**Brief**. What follows is a set of records; give them all back exactly.

----------

Computed values

[DFT-r2SCAN] non-crystalline InGaZnO4, Ga atom (bonded to 4 O; 2.96 Å from the defect) at an O vacancy (charge 0; the missing O was bonded to 1 In and 2 Ga; nearest metals Ga at 1.9 Å, In at 2.2 Å, Ga at 3.0 Å, In at 3.0 Å and Zn at 3.5 Å) (remark: not checked against measurements; a learned potential made the glass; includes a lasting rearrangement of the glass; with the core hole its sign may differ): initial-state chemical shift of the Ga 1s binding energy from its mean in the defect-free film = -0.03 eV, initial-state Ga 1s core-level shift (CLS) from the same atom's binding energy in the pristine structure = 0.15 eV
[DFT-r2SCAN] amorphous indium gallium zinc oxide with an atomic ratio of In:Ga:Zn = 2:1:1, Ga atom (bonded to 4 O; 2.61 Å from the defect) at an O vacancy holding two H (charge 0; as two H on metals; the missing O was bonded to 2 Ga and 1 Zn; nearest metals Ga at 1.9 Å, Zn at 1.9 Å, Ga at 2.2 Å, Ga at 2.8 Å and In at 3.6 Å) (remark: not checked against measurements; a learned potential made the glass; includes a lasting rearrangement of the glass; with the core hole its sign may differ): initial-state chemical shift of the Ga 1s binding energy from its mean in the defect-free film = -0.16 eV, initial-state Ga 1s core-level shift (CLS) from the same atom's binding energy in the pristine structure = -0.19 eV
[DFT-r2SCAN] a-In-Ga-O (cation ratio In:Ga = 1:2), Ga atom (bonded to 5 O; 3.61 Å from the defect) at an O vacancy holding two H (charge 0; as two H on metals; the missing O was bonded to 1 In and 2 Ga; nearest metals Ga at 1.9 Å, In at 2.4 Å, In at 3.1 Å, Ga at 3.3 Å and Ga at 3.4 Å) (remark: not checked against measurements; a learned potential made the glass; includes a lasting rearrangement of the glass; with the core hole its sign may differ): initial-state chemical shift of the Ga 1s binding energy from its mean in the defect-free film = -0.45 eV, initial-state Ga 1s core-level shift (CLS) from the same atom's binding energy in the pristine structure = -0.23 eV
[DFT-r2SCAN] amorphous indium gallium zinc oxide with an atomic ratio of In:Ga:Zn = 2:3:1, Ga atom (with a share of the trapped electrons; neighbours O at 1.87, 1.88 and 1.99 Å; nearest metal Ga at 2.65 Å; 2.61 Å from the defect) at an O vacancy holding one H (charge -1; as H on metal; the missing O was bonded to 1 In and 2 Ga; nearest metals Ga at 2.0 Å, In at 2.1 Å, Ga at 2.2 Å, Ga at 2.6 Å and Ga at 3.4 Å) (remark: not checked against measurements; a learned potential made the glass; it may ionize in a larger cell; metals trap two of the electrons, and in HSE06 such forms are almost never as stable as charge +1; without the cell's charged background, about 0.2 eV higher per unit of positive charge; with the core hole its sign may differ): initial-state chemical shift of the Ga 1s binding energy from its mean in the defect-free film = -0.31 eV, initial-state Ga 1s core-level shift (CLS) from the same atom's binding energy in the pristine structure = -0.25 eV
[DFT-r2SCAN] non-crystalline Ga2O3, Ga atom (bonded to 5 O; 2.97 Å from the defect) at interstitial H (charge -1; as H on metal; nearest metals Ga at 1.5 Å, Ga at 2.9 Å, Ga at 2.9 Å, Ga at 3.0 Å and Ga at 3.0 Å) (remark: not checked against measurements; a learned potential made the glass; usually not the lowest form at this charge; includes a lasting rearrangement of the glass; without the cell's charged background, about 0.2 eV higher per unit of positive charge; with the core hole its sign may differ): initial-state chemical shift of the Ga 1s binding energy from its mean in the defect-free film = -0.06 eV, initial-state Ga 1s core-level shift (CLS) from the same atom's binding energy in the pristine structure = 0.11 eV
[DFT-r2SCAN] amorphous indium gallium zinc oxide with an atomic ratio of In:Ga:Zn = 1:3:6, Ga atom (bonded to 4 O; 3.54 Å from the defect) at an O vacancy holding one H (charge +1; as H on metal; the missing O was bonded to 2 Ga and 1 Zn; nearest metals Ga at 1.8 Å, Zn at 2.3 Å, Ga at 2.3 Å, Zn at 3.1 Å and Ga at 3.1 Å) (remark: not checked against measurements; a learned potential made the glass; without the cell's charged background, about 0.2 eV higher per unit of positive charge; with the core hole its sign may differ): initial-state chemical shift of the Ga 1s binding energy from its mean in the defect-free film = 0.10 eV, initial-state Ga 1s core-level shift (CLS) from the same atom's binding energy in the pristine structure = 0.06 eV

{"formula": "AcHO₂", "sg": "P2₁/m, No. 11", "xc": "HSEsol", "electron effective mass [electron masses]": 0.39}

----------

**Problem solution**.
Computed values

[DFT-r2SCAN] non-crystalline InGaZnO4, Ga atom (bonded to 4 O; 2.96 Å from the defect) at an O vacancy (charge 0; the missing O was bonded to 1 In and 2 Ga; nearest metals Ga at 1.9 Å, In at 2.2 Å, Ga at 3.0 Å, In at 3.0 Å and Zn at 3.5 Å) (remark: not checked against measurements; a learned potential made the glass; includes a lasting rearrangement of the glass; with the core hole its sign may differ): initial-state chemical shift of the Ga 1s binding energy from its mean in the defect-free film = -0.03 eV, initial-state Ga 1s core-level shift (CLS) from the same atom's binding energy in the pristine structure = 0.15 eV
[DFT-r2SCAN] amorphous indium gallium zinc oxide with an atomic ratio of In:Ga:Zn = 2:1:1, Ga atom (bonded to 4 O; 2.61 Å from the defect) at an O vacancy holding two H (charge 0; as two H on metals; the missing O was bonded to 2 Ga and 1 Zn; nearest metals Ga at 1.9 Å, Zn at 1.9 Å, Ga at 2.2 Å, Ga at 2.8 Å and In at 3.6 Å) (remark: not checked against measurements; a learned potential made the glass; includes a lasting rearrangement of the glass; with the core hole its sign may differ): initial-state chemical shift of the Ga 1s binding energy from its mean in the defect-free film = -0.16 eV, initial-state Ga 1s core-level shift (CLS) from the same atom's binding energy in the pristine structure = -0.19 eV
[DFT-r2SCAN] a-In-Ga-O (cation ratio In:Ga = 1:2), Ga atom (bonded to 5 O; 3.61 Å from the defect) at an O vacancy holding two H (charge 0; as two H on metals; the missing O was bonded to 1 In and 2 Ga; nearest metals Ga at 1.9 Å, In at 2.4 Å, In at 3.1 Å, Ga at 3.3 Å and Ga at 3.4 Å) (remark: not checked against measurements; a learned potential made the glass; includes a lasting rearrangement of the glass; with the core hole its sign may differ): initial-state chemical shift of the Ga 1s binding energy from its mean in the defect-free film = -0.45 eV, initial-state Ga 1s core-level shift (CLS) from the same atom's binding energy in the pristine structure = -0.23 eV
[DFT-r2SCAN] amorphous indium gallium zinc oxide with an atomic ratio of In:Ga:Zn = 2:3:1, Ga atom (with a share of the trapped electrons; neighbours O at 1.87, 1.88 and 1.99 Å; nearest metal Ga at 2.65 Å; 2.61 Å from the defect) at an O vacancy holding one H (charge -1; as H on metal; the missing O was bonded to 1 In and 2 Ga; nearest metals Ga at 2.0 Å, In at 2.1 Å, Ga at 2.2 Å, Ga at 2.6 Å and Ga at 3.4 Å) (remark: not checked against measurements; a learned potential made the glass; it may ionize in a larger cell; metals trap two of the electrons, and in HSE06 such forms are almost never as stable as charge +1; without the cell's charged background, about 0.2 eV higher per unit of positive charge; with the core hole its sign may differ): initial-state chemical shift of the Ga 1s binding energy from its mean in the defect-free film = -0.31 eV, initial-state Ga 1s core-level shift (CLS) from the same atom's binding energy in the pristine structure = -0.25 eV
[DFT-r2SCAN] non-crystalline Ga2O3, Ga atom (bonded to 5 O; 2.97 Å from the defect) at interstitial H (charge -1; as H on metal; nearest metals Ga at 1.5 Å, Ga at 2.9 Å, Ga at 2.9 Å, Ga at 3.0 Å and Ga at 3.0 Å) (remark: not checked against measurements; a learned potential made the glass; usually not the lowest form at this charge; includes a lasting rearrangement of the glass; without the cell's charged background, about 0.2 eV higher per unit of positive charge; with the core hole its sign may differ): initial-state chemical shift of the Ga 1s binding energy from its mean in the defect-free film = -0.06 eV, initial-state Ga 1s core-level shift (CLS) from the same atom's binding energy in the pristine structure = 0.11 eV
[DFT-r2SCAN] amorphous indium gallium zinc oxide with an atomic ratio of In:Ga:Zn = 1:3:6, Ga atom (bonded to 4 O; 3.54 Å from the defect) at an O vacancy holding one H (charge +1; as H on metal; the missing O was bonded to 2 Ga and 1 Zn; nearest metals Ga at 1.8 Å, Zn at 2.3 Å, Ga at 2.3 Å, Zn at 3.1 Å and Ga at 3.1 Å) (remark: not checked against measurements; a learned potential made the glass; without the cell's charged background, about 0.2 eV higher per unit of positive charge; with the core hole its sign may differ): initial-state chemical shift of the Ga 1s binding energy from its mean in the defect-free film = 0.10 eV, initial-state Ga 1s core-level shift (CLS) from the same atom's binding energy in the pristine structure = 0.06 eV

{"formula": "AcHO₂", "sg": "P2₁/m, No. 11", "xc": "HSEsol", "electron effective mass [electron masses]": 0.39}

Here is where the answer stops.